* **EXERCISE AIM**: Please set the lines down again exactly, from the top of the entries through the line that contains "C2/m TiO(20-1) on".

* **EXERCISE MATERIAL**:
Estimated by a model fitted to DFT

* monoclinic HfO2 in P21/c, Nb_Hf substitutional defect with Nb occupying one Hf site as its nearest neighbour: ML-HSE06 binding energy (positive if they attract) (Nb_Hf(0) + Nb_Hf(0) → Nb_Hf–Nb_Hf(0)) 0.13 eV
* orthorhombic Si2N2O, F occupying one N site immediately neighbouring one I atom in place of a host N atom: ML-predicted HSE06 defect-pair binding energy for F_N(0) + I_N(+2) → F_N–I_N(+2) 1.01 eV
* wurtzite GaN in P63mc, C replacing a Ga atom paired with La in place of one Ga atom: ML-HSE06 binding energy (positive if they attract) (C_Ga(+1) + La_Ga(+1) → C_Ga–La_Ga(+2)) 1.03 eV
* c-In2O3, nearest-neighbour pair of the P-on-O substitution and the Sn-on-In substitution: estimated HSE06 binding energy at E_F = mid-gap -1.1 eV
Estimates for ideal, clean interfaces

NbRh₃ (111)/MoSi₂ (110) interface | surrogate r2SCAN+rVV10 | work of separation 4.91 J m-2
Pt₂Si (101)/AlInAs₂ (100) [zincblende (110)] interface | surrogate r2SCAN+rVV10 (remark: this method failed a lab check: work of separation) | work of separation 1.49 J m-2
Fm-3m Rh(100) on Pnma LaInO3(100) | surrogate r2SCAN+rVV10 (remark: this method failed a lab check: work of separation) | work of separation 2.07 J m-2
P63/mcm Nb5N6(10-12) on P-31m PbSb2O6(10-11) | surrogate r2SCAN+rVV10 (remark: this method failed a lab check: work of separation) | work of separation 2.59 J m-2
Ac (100)/Co₂MnSi (111) interface | surrogate r2SCAN+rVV10 | work of separation 3.18 J m-2
CsCl (100)/perovskite CaSnO₃ (010) interface | surrogate r2SCAN+rVV10 | work of separation 0.67 J m-2
CuS (0001)/NbP (101) interface | surrogate r2SCAN+rVV10 | work of separation 2.4 J m-2
C2/m TiO(20-1) on I41/amd Mo2N(001) | surrogate r2SCAN+rVV10 | work of separation 4 J m-2
Ti₂O (10-10)/SiO₂ (101) [P4₁2₁2] interface | surrogate r2SCAN+rVV10 (remark: this method failed a lab check: work of separation) | work of separation 3.37 J m-2
P6422 TaSi2(0001) on I4/m Nb4N5(100) | surrogate r2SCAN+rVV10 | work of separation 2.6 J m-2
rhombohedral InSe (0001)/Mg₂NF (001) interface | surrogate r2SCAN+rVV10 | work of separation 0.36 J m-2
AlB₂ (10-12)/Zr₂Si (211) interface | surrogate r2SCAN+rVV10 | work of separation 3.64 J m-2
Approximate values: calculated results with some random noise added.

Going by approximate HSE06, the association energy for neutral defects (positive = bound) for a Ta dopant on a Sn site paired with a H interstitial defect (Ta_Sn–H_i) in tetragonal rutile stannic oxide should be about -0.60 eV.
If approximate r²SCAN+rVV10 with HSE06 band edges is used for Pm-3m PbTiO3(100) on R-3m SmSI(0001) (remark: 4f levels left out), the resulting hole barrier from PbTiO3 into SmSI is 0.87 eV.
With the approximate r²SCAN+rVV10 with HSE06 band edges functional, the hole barrier from SiH into GaS for the 2D heterostructure GaS/SiH (remark: this method failed a lab check: barrier for holes) works out to about 1.56 eV.
The approximate r²SCAN result for the interfacial segregation energy (Ge bulk reference) of interstitial Cu at the Ge/Si(110) interface (0.8×10¹⁴/cm²) (remark: another sort of site lies lower) is about -0.39 eV.
For manganese substituted for aluminum or gallium at the interface between AlAs and the GaAs(001) substrate (1.56×10¹⁴/cm²), the approximate r²SCAN impurity transfer energy from bulk GaAs to bulk AlAs is about 0.1 eV.
Next is F on O's site next to N on O's site in InGaZnO4 (P2/m, an ordered alloy) (remark: F_O–N_O(+4) may not be converged; the host may rearrange around N_O(+3); N_O(+3) may not be converged), where approximate PBE0 puts the association energy for F_O[+1] + N_O[+3] ⇌ (F_O-N_O)[+4] (positive = bound) at about -1.7 eV.
Note on PbBi2Te4 on SnS2 (remark: this method failed a lab check: barrier for holes): hole barrier from SnS2 into PbBi2Te4 with approximate r²SCAN+rVV10 with HSE06 band edges is -1.60 eV.
If you need the electron barrier from GaGeTe into In2Se3-tet for the 2D heterostructure In2Se3-tet/GaGeTe, approximate r²SCAN+rVV10 with HSE06 band edges gives -0.10 eV.
Here the (+1/0) CTL above the VBM for interstitial H in rutile TiO2 (P42/mnm) (remark: sensitive to the host's soft mode) is given by approximate HSE06 as 3.05 eV.
The approximate r²SCAN GB segregation free energy for the K impurity in Co at T = 400 K is about -2.60 eV.
Note that the approximate r²SCAN+rVV10 with HSE06 band edges electron Schottky barrier for orthorhombic OsAs2(010) contacted by C49 ZrSi2(010) (remark: this method failed a lab check: a barrier's change between two metals on one substrate) is about 0.1 eV.
For a system consisting of tin incorporated on aluminum, gallium or indium sites at the interface between In0.5Al0.5P and the In0.5Ga0.5P(001) substrate (1.55×10¹⁴/cm²), the approximate HSE06 impurity transfer energy from bulk In0.5Ga0.5P to bulk In0.5Al0.5P is 0.20 eV.
For the (+2/0) CTL above the VBM for O on As's site next to Te on As's site in zinc-blende AlAs (F-43m) (remark: the host may rearrange around O_As–Te_As(0)), the approximate HSE06 value is about 0.70 eV.
When Al on Ga's site next to Ca on Ga's site in β-Ga2O3 (C2/m) is treated with approximate HSE06, the association energy for neutral defects (positive = bound) is about 0.42 eV.
For a B3 AlSb(110)/monoclinic Bi2In4S9(001) heterostructure, the hole barrier from AlSb into Bi2In4S9 at the approximate r²SCAN+rVV10 with HSE06 band edges level of theory is 1.4 eV.
Question: For the KCl(001)/Ti(0001) interface (remark: this method failed a lab check: a work of adhesion's change between two substrates), what is the W_sep in approximate r²SCAN+rVV10? Answer: about 0.76 J m-2.
If approximate HSE06 is used for an Al dopant on a Ga site paired with a P dopant on a N site (Al_Ga–P_N) in gallium(III) nitride, the resulting association energy for neutral defects (positive = bound) is -0.67 eV.
Going by approximate r²SCAN, the metastable (−2/−3) CTL above the VBM for a Zr vacancy (V_Zr) in HZO (Pc, monoclinic, ordered alloy structure) (remark: v_Zr can rearrange into a lower defect) should be 1.61 eV.
Rough figures, taken from calculations and perturbed at random

approximate r2SCAN run on BeO in P63mc, interstitial Zr atoms in the +2 charge state, wurtzite (remark: If the spin changes on the way, to 2 unpaired electrons, the barrier in r2SCAN could be as low as 1.98 eV) finished: migration barrier (within the (0 0 1) plane) = 2.16 eV
approximate HSE06 run on ZnTe, interstitial Co with charge +1, zinc-blende, unpaired electrons: 2 (remark: The search reached its limit of time before it had tried every likely hop, so a lower path is likelier than usual) finished: migration barrier (in all three dimensions) = 0.07 eV
approximate HSE06 run on GaP in F-43m, 0 state of Ta on interstitial sites, zinc-blende, unpaired electrons: 1 (remark: The search reached its limit of time before it had tried every likely hop, so a lower path is likelier than usual; If the spin changes on the way, to 3 unpaired electrons, the barrier in r2SCAN could be as low as 1.66 eV; If the spin changes on the way, to 3 unpaired electrons, the barrier in HSE06 could be as low as 1.70 eV) finished: migration barrier (in all three dimensions) = 1.96 eV
approximate r2SCAN run on fluorite CaF2, diffusing As interstitials in the +3 charge state (remark: 3 of the search's elastic bands or relaxations gave no result, which could hide a lower path; r2SCAN's barrier changed by -0.37 eV from the smaller supercell to the larger, so it may not be converged in the cell's size; The lowest form's or the saddle's largest moves, in the smaller cell and then in HSE06, add up to over 0.8 Å, so HSE06's value is less sure) finished: migration barrier (in all three dimensions) = 2.46 eV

To the reader: each result here is what a machine-learned model estimates the named functional would give, not a calculation or measurement. Some random noise has been added.

Within the ML-estimated r2SCAN approximation, the bulk-to-interface transfer energy (dopant energy at the best interface site minus that in the semiconductor) for an interstitial chlorine atom at the interface of silicon(001) with an overlayer of tungsten (bcc) (remark: an idealized interface) takes the value about -4.32 eV.
The value we adopt for the ML-estimated r2SCAN interfacial segregation energy of an interstitial sulfur atom placed at the gold (fcc)-on-SiGe(110) interface (remark: an idealized interface) is -2.5 eV.
Density functional theory with ML-estimated r2SCAN puts the energy of segregation (dopant at the optimal interface site minus dopant in the semiconductor) for the nitrogen interstitial at the germanium(111) face beneath a layer of CuGa₂ (remark: an idealized interface) at -1.71 eV.
ML-estimated r2SCAN | the C_i defect placed at the LaCu₂-on-silicon(001) interface (remark: an idealized interface) | interfacial dopant segregation energy | -3.61 eV
This section concerns an interstitial niobium atom located at the silicon(001)/a-Y₀.₈Sr₀.₂O₁.₄ boundary (remark: an idealized interface; a learned potential made the glass), whose segregation energy per atom (most stable interface position minus a position inside the semiconductor) in ML-estimated r2SCAN is about 0.2 eV.
For an interface between a-In₀.₈Nb₀.₂O₁.₇ and silicon(001) containing copper at an interstitial site (remark: an idealized interface; a learned potential made the glass), the ML-estimated r2SCAN segregation energy (negative when the best interface site is more stable than a site inside the semiconductor) is -0.1 eV.
For the segregation energy (energy change on moving the dopant from inside the semiconductor to its most stable interface site) of interstitial ruthenium at the boundary between silicon(111) and a film of Sc₅Si₃ (remark: an idealized interface), ML-estimated r2SCAN yields -2.93 eV.
For reference, the ML-estimated r2SCAN segregation energy (final minus initial energy as the dopant leaves the semiconductor interior for the best interface site) for substitutional bismuth on the Ge site where scandium antimonide meets germanium(001) (remark: an idealized interface) is about -1.3 eV.
ML-estimated r2SCAN puts the segregation energy for interstitial zirconium at the interface that germanium(110) forms with cobalt (hcp) (remark: an idealized interface) at -3.7 eV.
In the case of the Au_i defect where rhodium silicide meets silicon(001) (remark: an idealized interface), the segregation energy (energy change on moving the dopant from inside the semiconductor to its most stable interface site) from ML-estimated r2SCAN is -2.6 eV.
Within the ML-estimated r2SCAN approximation, the segregation energy (dopant energy at the best interface site minus that inside the semiconductor) for one zinc atom in place of a host Ge atom at the interface that germanium(111) forms with tungsten (remark: an idealized interface) takes the value about -0.81 eV.
Machine-learning estimates, not calculations

CuBSe$_{2}$ (101) grown on AlInP$_{2}$ (112) [zincblende (110)] | ML-estimated r²SCAN+rVV10 | work of separation 1.12 J/m^2
P63/mmc V2AlC(0001) on Pm-3m NdZn(111) | ML-estimated r²SCAN+rVV10 | work of separation 3.41 J/m^2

* **OUTPUT OF THE TASK**:
Estimated by a model fitted to DFT

* monoclinic HfO2 in P21/c, Nb_Hf substitutional defect with Nb occupying one Hf site as its nearest neighbour: ML-HSE06 binding energy (positive if they attract) (Nb_Hf(0) + Nb_Hf(0) → Nb_Hf–Nb_Hf(0)) 0.13 eV
* orthorhombic Si2N2O, F occupying one N site immediately neighbouring one I atom in place of a host N atom: ML-predicted HSE06 defect-pair binding energy for F_N(0) + I_N(+2) → F_N–I_N(+2) 1.01 eV
* wurtzite GaN in P63mc, C replacing a Ga atom paired with La in place of one Ga atom: ML-HSE06 binding energy (positive if they attract) (C_Ga(+1) + La_Ga(+1) → C_Ga–La_Ga(+2)) 1.03 eV
* c-In2O3, nearest-neighbour pair of the P-on-O substitution and the Sn-on-In substitution: estimated HSE06 binding energy at E_F = mid-gap -1.1 eV
Estimates for ideal, clean interfaces

NbRh₃ (111)/MoSi₂ (110) interface | surrogate r2SCAN+rVV10 | work of separation 4.91 J m-2
Pt₂Si (101)/AlInAs₂ (100) [zincblende (110)] interface | surrogate r2SCAN+rVV10 (remark: this method failed a lab check: work of separation) | work of separation 1.49 J m-2
Fm-3m Rh(100) on Pnma LaInO3(100) | surrogate r2SCAN+rVV10 (remark: this method failed a lab check: work of separation) | work of separation 2.07 J m-2
P63/mcm Nb5N6(10-12) on P-31m PbSb2O6(10-11) | surrogate r2SCAN+rVV10 (remark: this method failed a lab check: work of separation) | work of separation 2.59 J m-2
Ac (100)/Co₂MnSi (111) interface | surrogate r2SCAN+rVV10 | work of separation 3.18 J m-2
CsCl (100)/perovskite CaSnO₃ (010) interface | surrogate r2SCAN+rVV10 | work of separation 0.67 J m-2
CuS (0001)/NbP (101) interface | surrogate r2SCAN+rVV10 | work of separation 2.4 J m-2
C2/m TiO(20-1) on I41/amd Mo2N(001) | surrogate r2SCAN+rVV10 | work of separation 4 J m-2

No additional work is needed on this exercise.